Problem statement: Set down word for word each line from the start of the listing through the line that contains "With transition-state theory on optB88-vdW//r²SCAN+rVV10, we", both included.
[[ Exercise data, beginning ]]
With transition-state theory on r²SCAN+rVV10, we obtain for the reaction [C2H6N]* + HfCp2Me2 → Me* + [C2H6N]Hf(C5H5)2Me (HfCp2Me2 = bis(cyclopentadienyl)dimethylhafnium) at a full inhibitor layer of bis(dimethylamino)dimethylsilane (bound by SiMe2(NMe2)2 → SiC4H12N* + C2H6N*; 1.3 per nm²) on clean (110) surface of tungsten (1.48 nm² cell, gas at 10 Pa) (remark: not checked against measurements; with estimated vibrations) a base-10 logarithm of the per-site net rate in s⁻¹ at 150 °C, assuming no competing reactions of -18.1, a base-10 logarithm of the per-site net rate in s⁻¹ at 250 °C, assuming no competing reactions of -15.4 and a base-10 logarithm of the per-site net rate in s⁻¹ at 350 °C, assuming no competing reactions of -13.5.
With transition-state theory on optB88-vdW//r²SCAN+rVV10, we obtain for the reaction [C2H3O2]* + HfCl4 → Cl* + [C2H3O2]HfCl3 at a full inhibitor layer of acetic acid (bound by AcOH + OH* → C2H3O2* + H2O; 0.7 per nm²) on methylated amorphous SiO2 as a model for SiOCH, with 2.8 Si–CH3 nm⁻² and 1.4 OH nm⁻² (1.45 nm² cell, gas at 10 Pa) (remark: not checked against measurements; one patch of a glass that a learned potential made; the slab may have a lower form; with estimated vibrations) a base-10 logarithm of the per-site net rate in s⁻¹ at 150 °C, assuming no competing reactions of -4.1, a base-10 logarithm of the per-site net rate in s⁻¹ at 250 °C, assuming no competing reactions of -3.4 and a base-10 logarithm of the per-site net rate in s⁻¹ at 350 °C, assuming no competing reactions of -3.1.
With transition-state theory on HSE06-D3(BJ)//r²SCAN+rVV10, we obtain for the reaction OH* + AcOH → OAc* + H2O (AcOH = acetic acid) on wurtzite CoO(0001) with 5.7 bridging OH per nm² (a model of cobalt's native oxide) (1.40 nm² cell, gas at 10 Pa) (remark: r2SCAN+rVV10 missed its lab check on sticking probabilities; an upper limit; no saddle was found; with estimated vibrations) a base-10 logarithm of the per-site net rate in s⁻¹ at 150 °C, assuming no competing reactions of 4.5, a base-10 logarithm of the per-site net rate in s⁻¹ at 250 °C, assuming no competing reactions of 4.5, a base-10 logarithm of the per-site net rate in s⁻¹ at 350 °C, assuming no competing reactions of 4.4 and a base-10 logarithm of the per-site net rate in s⁻¹ at 450 °C, assuming no competing reactions of 4.4.
With transition-state theory on rev-vdW-DF2//r²SCAN+rVV10, we obtain for the reaction PhPO3H2 → C6H6O3P* + H* (by O-H scission; PhPO3H2 = phenylphosphonic acid) on clean (0001) surface of ruthenium (1.01 nm² cell, gas at 10 Pa) (remark: this method missed its lab check on sticking probabilities) a base-10 logarithm of the per-site net rate in s⁻¹ at 150 °C, assuming no competing reactions of 4.3, a base-10 logarithm of the per-site net rate in s⁻¹ at 250 °C, assuming no competing reactions of 4.3, a base-10 logarithm of the per-site net rate in s⁻¹ at 350 °C, assuming no competing reactions of 4.2 and a base-10 logarithm of the per-site net rate in s⁻¹ at 450 °C, assuming no competing reactions of 4.2.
[[ Exercise data, end ]]
Answer box:
With transition-state theory on r²SCAN+rVV10, we obtain for the reaction [C2H6N]* + HfCp2Me2 → Me* + [C2H6N]Hf(C5H5)2Me (HfCp2Me2 = bis(cyclopentadienyl)dimethylhafnium) at a full inhibitor layer of bis(dimethylamino)dimethylsilane (bound by SiMe2(NMe2)2 → SiC4H12N* + C2H6N*; 1.3 per nm²) on clean (110) surface of tungsten (1.48 nm² cell, gas at 10 Pa) (remark: not checked against measurements; with estimated vibrations) a base-10 logarithm of the per-site net rate in s⁻¹ at 150 °C, assuming no competing reactions of -18.1, a base-10 logarithm of the per-site net rate in s⁻¹ at 250 °C, assuming no competing reactions of -15.4 and a base-10 logarithm of the per-site net rate in s⁻¹ at 350 °C, assuming no competing reactions of -13.5.
With transition-state theory on optB88-vdW//r²SCAN+rVV10, we obtain for the reaction [C2H3O2]* + HfCl4 → Cl* + [C2H3O2]HfCl3 at a full inhibitor layer of acetic acid (bound by AcOH + OH* → C2H3O2* + H2O; 0.7 per nm²) on methylated amorphous SiO2 as a model for SiOCH, with 2.8 Si–CH3 nm⁻² and 1.4 OH nm⁻² (1.45 nm² cell, gas at 10 Pa) (remark: not checked against measurements; one patch of a glass that a learned potential made; the slab may have a lower form; with estimated vibrations) a base-10 logarithm of the per-site net rate in s⁻¹ at 150 °C, assuming no competing reactions of -4.1, a base-10 logarithm of the per-site net rate in s⁻¹ at 250 °C, assuming no competing reactions of -3.4 and a base-10 logarithm of the per-site net rate in s⁻¹ at 350 °C, assuming no competing reactions of -3.1.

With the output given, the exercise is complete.